From the entries below, copy out every line with "simulated" in it.

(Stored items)
——
# Surrogate-model predictions for materials that may not exist (not first-principles results)

compound  space group  theory  C13 [GPa]
La₄SbSiS₂  P2/m, monoclinic  ML-r2SCAN+rVV10  48
Sr₂Mg₂Ti₆Mn₂Pt  P6/mmm, hexagonal  ML-DFT-r2SCAN  38
Be5Al2P  I4/mcm  ML-DFT-r2SCAN  46
Mn₂GdTaO₆  P2₁/m, monoclinic  ML-r2SCAN+U  114
YFe2Si2O9  P1  ML-r2SCAN+U+rVV10  53
Bi₂RhPd₃Ga₄  P4̄m2, tetragonal  ML-DFT-r2SCAN  91
ordered Zr₂In₀.₅Al₀.₅  C2/m, monoclinic  ML-DFT-r2SCAN  63
Sc₂Cu₄HfGe₃  I4/mcm, tetragonal  ML-DFT-r2SCAN  82
Sc₂RhAg₃Ga₄  P4̄m2, tetragonal  ML-DFT-r2SCAN  92
SrRh2Ag  Cmcm  ML-DFT-r2SCAN  58
Rh₃Si₂  R3̄m, rhombohedral  ML-DFT-r2SCAN  149
Ca₅GaSi₂  I4/mcm, tetragonal  ML-DFT-r2SCAN  25
Hf3Zn2Ga4  C2/m  ML-DFT-r2SCAN  64
SrPdSb  P6₃/mmc, hexagonal  ML-DFT-r2SCAN  31
Ba₂GeTe₄  Ama2, orthorhombic  ML-r2SCAN+rVV10  19
Mg4Mn2V8HgS21  P-1  ML-r2SCAN+rVV10  43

Q: What does ML-DFT-r2SCAN give for orthorhombic Ni2MoAl (space group Amm2, No. 38)?
A: The interband part of Im ε(ω) at a photon energy of 2 eV is 28.

Task: estimate the ML-DFT-r2SCAN result for monoclinic ordered Zr0.25Hf0.75Pd (space group Pm, No. 6).
Answer: interband part of Im ε(ω) at a photon energy of 2 eV 18

Task: estimate the ML-DFT-r2SCAN result for Sc2HfN (space group R-3m).
Answer: interband part of Im ε(ω) at a photon energy of 2 eV 14

Task: estimate the ML-DFT-r2SCAN result for cubic Rh4ZnLa (space group F-43m, No. 216).
Answer: interband part of Im ε(ω) at a photon energy of 2 eV 22

Task: estimate the ML-DFT-r2SCAN result for orthorhombic Ir3Hf2 (space group Cmcm, No. 63).
Answer: interband part of Im ε(ω) at a photon energy of 2 eV 23

Q: What does ML-DFT-r2SCAN give for GdCo2Sb2 (space group I4/mmm)?
A: The interband part of Im ε(ω) at a photon energy of 2 eV is 15.

Task: estimate the ML-DFT-r2SCAN result for Sr4PtAu3 (space group Pmm2).
Answer: interband part of Im ε(ω) at a photon energy of 2 eV 9

Q: What does ML-r²SCAN+rVV10 give for cubic LaO3 (space group Pm-3m, No. 221)?
A: The interband part of Im ε(ω) at a photon energy of 2 eV is 0.49.

Q: What does ML-DFT-r2SCAN give for trigonal GaAu2Sr3 (space group P-3m1, No. 164)?
A: The interband part of Im ε(ω) at a photon energy of 2 eV is 6.2.

Task: estimate the ML-DFT-r2SCAN result for HoMnAlPtN2 (space group P4mm).
Answer: interband part of Im ε(ω) at a photon energy of 2 eV 9

Q: What does ML-DFT-r2SCAN give for hexagonal Ir3Y2P (space group P6_3/mmc, No. 194)?
A: The interband part of Im ε(ω) at a photon energy of 2 eV is 21.

Task: estimate the ML-DFT-r2SCAN result for LaPt7Sb2Si2 (space group I4/mmm).
Answer: interband part of Im ε(ω) at a photon energy of 2 eV 22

Estimates, from a fitted model

For each compound: ML-estimated E_g [electron volts]; ML-estimated heat of formation [eV/atom]; ML-estimated average atomic volume [Å³]
BaNa3Sc5O10, 5.11 -3.32 12.76
orthorhombic KV2Cl3O13 (Ima2, No. 46), 2.79 -0.84 14.99
InP0.97Sb0.03, 1.28 -0.34 25.6
tetragonal KSr4Ga5Se12 (P-421c, No. 114), 2.62 -1.38 27.2
LiNdO2, 5.08 -3.11 12.90
La2CaMoO6, 1.01 -3.18 13.80
NdZrSnNO4, 2.85 -2.71 13.37
RbPSe2, 1.99 -0.68 31.3
MgP2Ge, 2.08 -0.41 21.9
Cs2WO1.6Cl4.4, 2.44 -1.88 28.4
Ca7SnP4Br5.92Cl0.08, 1.86 -1.74 27.8
RbPrGeTe4, 1.14 -0.96 36.5
SrLi4(NdO3)2, 5.18 -2.90 12.26
K0.4Na0.6F, 10.67 -2.97 15.03
CrPb1.97Sn0.03O5, 2.30 -1.53 16.09
AuSTl, 1.35 -0.23 24.9
Cd0.06In0.98Te0.02As0.94, 0.53 -0.27 28.1
Ge0.9Si0.1S2, 3.38 -0.49 24.4
MgTeSe2, 1.27 -0.66 26.5
Ga0.8In0.2Se, 1.87 -0.75 25.2
Ag2SnGeS4, 1.93 -0.35 22.6
tetragonal Al2TeSe4 (I4/m, No. 87), 2.05 -0.77 26.1
triclinic AgLi2(BrO3)3 (P1, No. 1), 3.99 -0.51 14.33
Sc(CuO)3, 2.17 -1.72 12.03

# Properties predicted by machine learning (not calculations)

[ML-DFT-r2SCAN] a-TiO2–SiO2–Al2O3 (65.6 mol% TiO2, 30.2 mol% SiO2, 4.2 mol% Al2O3) (remark: a learned potential made the glass): static relative permittivity = 14.3
[ML-DFT-r2SCAN] a-Ta2O5–Al2O3–WO3 (56.5 mol% Ta2O5, 17.4 mol% Al2O3, 26.1 mol% WO3) (remark: a learned potential made the glass): static relative permittivity = 13.8
[ML-DFT-r2SCAN] amorphous Si87La7W6 oxynitride with 18% N (remark: a learned potential made the glass): static relative permittivity = 6.11
[ML-DFT-r2SCAN] a-Zr0.68Sr0.22Lu0.1O1.3N0.29 (remark: a learned potential made the glass): static relative permittivity = 20.8
[ML-DFT-r2SCAN] amorphous Ge57Se43 (remark: a learned potential made the glass): static relative permittivity = 21.5
[ML-DFT-r2SCAN] a-Al0.53B0.28Si0.19O0.64N0.64 (remark: a learned potential made the glass): static relative permittivity = 7.9
[ML-DFT-r2SCAN] a-ZnO–SnO2–WO3–In2O3 (76.3 mol% ZnO, 13.4 mol% SnO2, 7.2 mol% WO3, 3.1 mol% In2O3) (remark: a learned potential made the glass): static relative permittivity = 14.8
[ML-DFT-r2SCAN] a-La2O3–SiO2–Al2O3 (34.2 mol% La2O3, 63 mol% SiO2, 2.7 mol% Al2O3) (remark: a learned potential made the glass): static relative permittivity = 14.3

Q: What does ML-HSE06+SOC give for an In$_{0.8125}$Al$_{0.1875}$As$_{0.4375}$Sb$_{0.5625}$/In$_{0.25}$Al$_{0.4375}$Ga$_{0.3125}$Sb heterostructure, coherently strained to (001)-oriented In$_{0.625}$Al$_{0.375}$Sb (remark: this method failed a lab check)?
A: The conduction band offset (In$_{0.25}$Al$_{0.4375}$Ga$_{0.3125}$Sb relative to In$_{0.8125}$Al$_{0.1875}$As$_{0.4375}$Sb$_{0.5625}$) is 0.60 eV.

Q: What does ML-r2SCAN with HSE06 band edges give for InGaP$_{2}$(110) covered by HfRu (remark: this method failed a lab check)?
A: The Schottky barrier height for electrons is 0.73 eV.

Formula & Space group & Functional & Splitting between the lowest and second-lowest conduction bands [eV] \\
\hline
Ag1 Ca1 Se1 Te2 Y1 & Cmcm, orthorhombic & ML-r²SCAN+rVV10 & 0.17 \\
C10H10CsI3O5 & P-1, triclinic & ML-r²SCAN+rVV10 & 0.09 \\
K3Mg3I8Cl & P-62c & ML-r²SCAN+rVV10 & 0.43 \\
In21 Ni9 O46 Zn1 & Cc, monoclinic & ML-r²SCAN+U & 0.11 \\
Values estimated by a neural network for real and hypothetical materials (not simulated directly):

ML-r²SCAN predicts that Cs16Po3TeS4 in P-1 has a r2SCAN Eg w/o SOC of 1.7 eV.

1. Al₁₆Ba₈Mg₄Ti₉Zn₃ (#115): ML-DFT-r2SCAN bare plasma frequency ω_pl 1.65 eV
2. B₆Ho₂Re (#55), (0 2 1) facet: ML-DFT-r2SCAN surface energy 2.55 J/m^2
3. As₃CsMg₄ (#123), (1 0 1) facet, from the bulk band edges: ML-r2SCAN+rVV10 VBM depth below vacuum 3.47 eV
4. BeS₂Zn (#146): ML-r2SCAN+rVV10 estimated band gap 3.67 eV
5. CdCs₂GeS₄ (#70), (0 1 1) facet: ML-r2SCAN+rVV10 surface energy 0.23 J/m^2
6. anti-K2NiF4-type Ca₄P₂O (101)/orthorhombic SrSnO₃ (010) heterointerface: ML-r2SCAN+rVV10 with HSE06 band edges valence band offset (film relative to the substrate) 2.91 eV
7. Sr₂Y (#227): ML-DFT-r2SCAN intrinsic resistivity at 300 K 51 μΩ-cm
8. B₂O₄Sr (#2): ML-r2SCAN and r2SCAN+rVV10 ε_s 7.4
9. CaLi₄N₆P₂Ra₂ (#2), (1 1 2̄) facet: ML-DFT-r2SCAN surface energy 0.62 J/m^2
10. tetragonal HfSiS (001)/orthorhombic perovskite YScO₃ (100): ML-r2SCAN+rVV10 (remark: this method failed a lab check) interfacial work of separation 0.72 J/m^2
11. Ba8V7BP3O31 (P21): ML-r2SCAN+U effective mass of holes 36 mₑ
12. Ga₃MoO₁₁Sb₃ (#10), (0 0 1) facet: ML-DFT-r2SCAN surface energy 0.29 J/m^2
13. orthorhombic GeS (100)/face-centered cubic Au (111), fit 2: ML-r2SCAN+rVV10 (remark: this method failed a lab check) interfacial work of separation 0.86 J/m^2
14. BaV2(P2O7)2 (P-1), (3-12) surface, from the bulk band edges: ML-DFT-HSE06 VBM depth below vacuum 7.24 eV
15. Ca₃F₂₆Fe₆Li₂ (#2): ML-r2SCAN+U electron effective mass 48 mₑ
16. ZnO/AlGaN (Al content 93.75%) heterojunction on GaN(0001): ML-HSE06 + spin-orbit coupling (remark: this method failed a lab check) valence band offset (first layer relative to the second layer) 0.59 eV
Estimates, from a fitted model

compound | ML-estimated band gap [electron volts]
Br2 H8 N4 S2 Se1 Si2 3.7
As4 In2 Sn1 Zn1 0.49
TlSnPS4 (Pnnm) 2.2
LiMg3Ga7Se14 2.8
Br3 Pb10 S13 Sb3 1.6
K0.06Ag0.94InTe2 1.0
P3 S7 Tl3 Zn1 2.3
Cs₂Cd₀.₀₈Hg₀.₉₂Sb₄S₈ 2.1
Al2 Li2 Se6 Si1 3.6
Cl1 Hg1 I1 3.1
Na2 S4 Zn3 3.6
O11 Pd4 Y2 (P2₁/c) 1.4
Cs1 Li2 Sb1 1.4
LiZn₀.₇₅BPb₀.₂₅O₃ 3.3
Al3 Gd1 S6 2.9
F1 Fe1 Se1 (P4/nmm) 1.4
Cl1 Ga1 S1 3.9
Cd7 Cr6 S14 Se2 1.3
Mn₀.₉₅Hg₀.₀₅Se 2.7
Cd0.5Zn0.5S0.3Se0.7 2.3
Cu1 Ga2 P1 Se2 1.7
CsI₀.₈Br₀.₂ 6.0
Ga0.75Al0.25F3 8.7
Ag1 Co1 O6 V2 1.9
Mg₀.₇₇Cu₀.₂₃Ti₂O₅ 2.4
Cd1 Na2 Se6 Sn2 (Cc) 2.1
C12SBr10 2.3
Gd₃.₂₉Sc₀.₇₁S₆ 1.9
Ba₂As₁.₄Sb₀.₆S₅ 1.9
Na₃Ca₀.₉₈Zr₀.₀₂MnN₃ 1.1
Rb2AgSbBr6 2.1
ZnIn₂Se₃.₃₈Te₀.₆₂ (I4̄2m) 1.7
Predictions of a model fitted to DFT for possibly hypothetical materials (not calculations).

Calculations on Ni6Co3Zn16Y2Ac8 (space group R-3m) with ML-r2SCAN yield a lowest volume plasmon energy Ep of 12 eV.

With ML-r2SCAN, we obtain for Sr5LaAg6 (space group Immm) a lowest volume plasmon energy Ep of 9 eV.

With ML-r2SCAN, we obtain for PdTi3 (space group Cmcm) a lowest volume plasmon energy Ep of 11 eV.

Calculations on Mo2Co2Zr2YLa2 (space group P-4m2) with ML-r2SCAN yield a lowest volume plasmon energy Ep of 12 eV.

With ML-r2SCAN, we obtain for InZn6AgSr2 (space group R-3m) a lowest volume plasmon energy Ep of 11 eV.

Calculations on Al7Ag5 (space group Amm2) with ML-r2SCAN yield a lowest volume plasmon energy Ep of 13 eV.

With ML-r2SCAN, we obtain for OsMo4Co6Al2 (space group C2) a lowest volume plasmon energy Ep of 20 eV.

Calculations on AuV2 (space group Fmmm) with ML-r2SCAN yield a lowest volume plasmon energy Ep of 12 eV.

With ML-r2SCAN, we obtain for Ca6Sc4Pd5Rh5 (space group P-3m1) a lowest volume plasmon energy Ep of 10 eV.

Calculations on CuNi2Pd4 (space group R-3m) with ML-r2SCAN yield a lowest volume plasmon energy Ep of 10 eV.

Calculations on Y2Ni3RhGa4 (space group I4/mmm) with ML-r2SCAN yield a lowest volume plasmon energy Ep of 14 eV.

With ML-r2SCAN, we obtain for Y2Ga5AlB2 (space group P4/mbm) a lowest volume plasmon energy Ep of 15 eV.

Calculations on Hf3Te4S2 (space group P3m1) with ML-r2SCAN+rVV10 yield a lowest volume plasmon energy Ep of 16 eV.

Calculations on Ti2VPt (space group P4/mmm) with ML-r2SCAN yield a lowest volume plasmon energy Ep of 12 eV.

Calculations on Ga2MgNb (space group P63/m) with ML-r2SCAN yield a lowest volume plasmon energy Ep of 16 eV.

Calculations on RhMg7 (space group R-3m) with ML-r2SCAN yield a lowest volume plasmon energy Ep of 12 eV.

With ML-r2SCAN, we obtain for GaSc8Te4S4 (space group R3m) a lowest volume plasmon energy Ep of 17 eV.

Calculations on In12Sr7Ba3Ge10 (space group Pnma) with ML-r2SCAN yield a lowest volume plasmon energy Ep of 12 eV.

Calculations on Er2RuIn (space group P4/mmm) with ML-r2SCAN yield a lowest volume plasmon energy Ep of 13 eV.

With ML-r2SCAN, we obtain for Pd2Ca3 (space group P4/mbm) a lowest volume plasmon energy Ep of 8 eV.

With ML-r2SCAN+rVV10, we obtain for Mo6LiSe6 (space group R3m) a lowest volume plasmon energy Ep of 19 eV.

Calculations on Ni3Ag3B3As2P4Rh16 (space group P-42m) with ML-r2SCAN yield a lowest volume plasmon energy Ep of 20 eV.

Calculations on Ba14Sr5Si21Sn7 (space group P4/mbm) with ML-r2SCAN yield a lowest volume plasmon energy Ep of 11 eV.

With ML-r2SCAN, we obtain for Al2NbZnGa2 (space group P-6m2) a lowest volume plasmon energy Ep of 16 eV.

Output of a DFT surrogate for possibly hypothetical materials (not simulated directly)

amorphous Y56Ba44 oxynitride with 26% N by ML-r2SCAN+rVV10 (remark: a learned potential made the glass) -> gravimetric density 5.18 g/cm3
V4MoS8 [P63/mmc, #194], (0001) facet by ML-BEEF-vdW, on RPBE's structures -> E_ads of CO (BEEF-vdW) -1.49 eV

Q: What does ML-r2SCAN+rVV10 give for Pd(111) on a ZrC(001) substrate (remark: this method failed a lab check)?
A: The work of separation is 3.24 J m⁻².

Task: estimate the ML-r2SCAN+rVV10 result for CdWO₂(PO₄) (space group P2₁/c, #14).
Answer: estimated bandgap 1.53 eV

Q: What does ML-r2SCAN give for an amorphous SiO₂/HfO₂ stack with an oxide layer whose cations are 75% calcium and 25% boron (remark: a learned potential made the glass; this method failed a lab check; the HfO2 is largely crystalline)?
A: The threshold voltage shift ΔVth is -0.719 V.

Task: estimate the ML-r2SCAN result for Ba₂Zr₃O₈ (barium zirconium oxide) (space group C2/m, #12).
Answer: hole effective mass 3.15 m₀

Q: What does ML-r2SCAN+rVV10 with HSE06 band edges give for a vacancy on the selenium sublattice (V_Se) in Al₂Se₂S (space group C2/m, #12) (in the growth regime where the defect forms most readily) (remark: further charges may be stable)?
A: The midgap formation energy is 1.64 eV.

Task: estimate the ML-r2SCAN with HSE06 band edges result for Mo2C on In2AsP(001) (remark: this method failed a lab check).
Answer: Schottky barrier Φn -0.07 eV

Task: estimate the ML-HSE06 with spin–orbit coupling result for Hg0.5Cd0.5S/In0.625Al0.375As on InP(001) (remark: this method failed a lab check).
Answer: valence band offset of Hg₀.₅Cd₀.₅S with respect to In₀.₆₂₅Al₀.₃₇₅As -0.76 eV

Q: What does ML-r2SCAN give for Y₂HfTi₄In₃Au₂ (space group I2₁2₁2₁, #24)?
A: The shear modulus is 48.3 GPa.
——
▶ _RESPONSE_
Values estimated by a neural network for real and hypothetical materials (not simulated directly):
Output of a DFT surrogate for possibly hypothetical materials (not simulated directly)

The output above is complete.